Among the entries that follow, how many lines contain the string "relative"? Answer with that number only.

==============================

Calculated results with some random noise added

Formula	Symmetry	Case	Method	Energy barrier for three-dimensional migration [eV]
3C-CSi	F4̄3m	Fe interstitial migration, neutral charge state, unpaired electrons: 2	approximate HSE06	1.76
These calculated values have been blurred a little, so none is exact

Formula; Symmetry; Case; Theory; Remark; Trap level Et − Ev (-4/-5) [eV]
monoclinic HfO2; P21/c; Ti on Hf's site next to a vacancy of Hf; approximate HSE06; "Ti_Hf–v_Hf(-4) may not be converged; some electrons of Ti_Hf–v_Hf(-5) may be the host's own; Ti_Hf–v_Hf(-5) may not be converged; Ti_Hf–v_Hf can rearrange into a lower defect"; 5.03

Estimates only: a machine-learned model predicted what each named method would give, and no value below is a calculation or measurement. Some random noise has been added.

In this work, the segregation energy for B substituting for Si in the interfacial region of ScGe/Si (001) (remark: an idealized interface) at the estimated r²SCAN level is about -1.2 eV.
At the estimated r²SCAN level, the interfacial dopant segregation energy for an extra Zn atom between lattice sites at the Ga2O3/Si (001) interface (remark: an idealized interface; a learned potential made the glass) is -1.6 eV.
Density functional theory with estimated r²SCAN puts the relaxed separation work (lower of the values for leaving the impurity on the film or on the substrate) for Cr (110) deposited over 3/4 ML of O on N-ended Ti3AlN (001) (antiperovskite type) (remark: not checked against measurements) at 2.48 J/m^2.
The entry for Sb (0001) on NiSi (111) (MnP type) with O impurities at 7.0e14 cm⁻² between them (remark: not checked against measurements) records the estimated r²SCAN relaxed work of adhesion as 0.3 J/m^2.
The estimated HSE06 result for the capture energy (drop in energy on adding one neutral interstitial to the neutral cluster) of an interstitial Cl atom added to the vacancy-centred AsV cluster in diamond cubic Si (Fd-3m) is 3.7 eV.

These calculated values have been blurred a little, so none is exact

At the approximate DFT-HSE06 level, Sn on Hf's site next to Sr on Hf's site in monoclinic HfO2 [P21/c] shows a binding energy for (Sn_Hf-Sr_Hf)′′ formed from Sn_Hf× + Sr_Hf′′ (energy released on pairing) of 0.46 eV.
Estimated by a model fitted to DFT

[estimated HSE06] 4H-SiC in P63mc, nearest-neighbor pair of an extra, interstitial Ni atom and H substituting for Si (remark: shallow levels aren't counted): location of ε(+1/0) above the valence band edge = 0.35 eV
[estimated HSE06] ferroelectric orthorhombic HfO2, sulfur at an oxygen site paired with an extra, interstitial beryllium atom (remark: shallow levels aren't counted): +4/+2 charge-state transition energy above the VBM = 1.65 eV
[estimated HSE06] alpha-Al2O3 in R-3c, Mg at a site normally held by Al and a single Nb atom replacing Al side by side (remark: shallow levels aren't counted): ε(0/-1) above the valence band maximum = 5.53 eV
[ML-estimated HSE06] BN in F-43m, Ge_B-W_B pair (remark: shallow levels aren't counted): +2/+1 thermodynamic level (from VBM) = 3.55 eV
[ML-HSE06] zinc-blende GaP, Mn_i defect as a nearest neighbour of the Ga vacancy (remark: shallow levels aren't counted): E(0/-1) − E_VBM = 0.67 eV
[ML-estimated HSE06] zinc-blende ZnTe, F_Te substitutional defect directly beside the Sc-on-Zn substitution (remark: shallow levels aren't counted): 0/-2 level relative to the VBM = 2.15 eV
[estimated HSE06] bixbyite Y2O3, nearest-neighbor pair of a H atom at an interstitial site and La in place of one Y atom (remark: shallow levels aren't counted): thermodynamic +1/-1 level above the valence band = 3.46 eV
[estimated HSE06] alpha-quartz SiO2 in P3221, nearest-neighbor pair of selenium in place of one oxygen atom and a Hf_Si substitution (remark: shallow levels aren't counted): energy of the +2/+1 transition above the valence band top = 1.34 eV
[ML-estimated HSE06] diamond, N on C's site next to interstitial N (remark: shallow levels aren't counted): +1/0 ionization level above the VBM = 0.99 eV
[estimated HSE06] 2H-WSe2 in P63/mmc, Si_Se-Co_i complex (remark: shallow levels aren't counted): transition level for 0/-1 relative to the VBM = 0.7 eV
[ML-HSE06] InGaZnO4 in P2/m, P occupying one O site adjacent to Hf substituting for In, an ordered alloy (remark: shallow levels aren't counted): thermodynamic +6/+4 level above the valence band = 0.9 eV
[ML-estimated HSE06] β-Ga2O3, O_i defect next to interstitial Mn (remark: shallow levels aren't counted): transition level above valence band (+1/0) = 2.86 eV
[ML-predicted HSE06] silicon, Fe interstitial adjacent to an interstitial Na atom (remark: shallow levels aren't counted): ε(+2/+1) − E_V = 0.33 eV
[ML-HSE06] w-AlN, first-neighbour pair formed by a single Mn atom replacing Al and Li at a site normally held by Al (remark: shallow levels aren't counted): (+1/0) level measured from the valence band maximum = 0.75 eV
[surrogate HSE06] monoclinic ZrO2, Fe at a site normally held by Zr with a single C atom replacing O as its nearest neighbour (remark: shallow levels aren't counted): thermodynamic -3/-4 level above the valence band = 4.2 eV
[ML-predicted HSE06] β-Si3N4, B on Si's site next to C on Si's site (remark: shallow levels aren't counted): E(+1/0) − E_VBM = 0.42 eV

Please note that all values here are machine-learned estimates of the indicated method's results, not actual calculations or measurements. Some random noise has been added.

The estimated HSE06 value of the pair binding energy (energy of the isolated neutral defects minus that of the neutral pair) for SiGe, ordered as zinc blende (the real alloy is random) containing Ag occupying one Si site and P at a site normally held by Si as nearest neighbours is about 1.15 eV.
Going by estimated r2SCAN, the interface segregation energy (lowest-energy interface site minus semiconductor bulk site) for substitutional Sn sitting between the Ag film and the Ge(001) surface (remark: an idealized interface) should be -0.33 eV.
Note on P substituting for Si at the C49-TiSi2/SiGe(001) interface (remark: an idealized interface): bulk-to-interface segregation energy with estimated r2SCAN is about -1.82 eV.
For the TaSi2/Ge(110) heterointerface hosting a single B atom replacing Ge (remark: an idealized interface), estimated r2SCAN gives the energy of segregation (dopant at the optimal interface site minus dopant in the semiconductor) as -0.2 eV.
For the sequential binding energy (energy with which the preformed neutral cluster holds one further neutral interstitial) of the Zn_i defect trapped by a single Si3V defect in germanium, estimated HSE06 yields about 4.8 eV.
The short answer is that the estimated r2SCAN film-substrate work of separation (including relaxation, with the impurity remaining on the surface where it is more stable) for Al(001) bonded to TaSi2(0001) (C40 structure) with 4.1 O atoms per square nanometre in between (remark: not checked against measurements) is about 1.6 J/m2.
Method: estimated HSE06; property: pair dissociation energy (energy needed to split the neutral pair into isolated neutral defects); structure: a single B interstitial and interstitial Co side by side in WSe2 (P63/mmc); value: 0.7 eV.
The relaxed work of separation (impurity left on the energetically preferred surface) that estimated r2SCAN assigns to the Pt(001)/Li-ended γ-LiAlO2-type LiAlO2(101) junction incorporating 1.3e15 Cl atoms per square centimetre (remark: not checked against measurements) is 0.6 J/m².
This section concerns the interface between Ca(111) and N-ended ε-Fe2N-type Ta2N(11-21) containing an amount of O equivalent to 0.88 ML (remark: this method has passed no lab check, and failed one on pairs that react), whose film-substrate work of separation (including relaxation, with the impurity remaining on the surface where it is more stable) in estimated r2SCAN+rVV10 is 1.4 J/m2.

==============================

◆ **RESPONSE**
2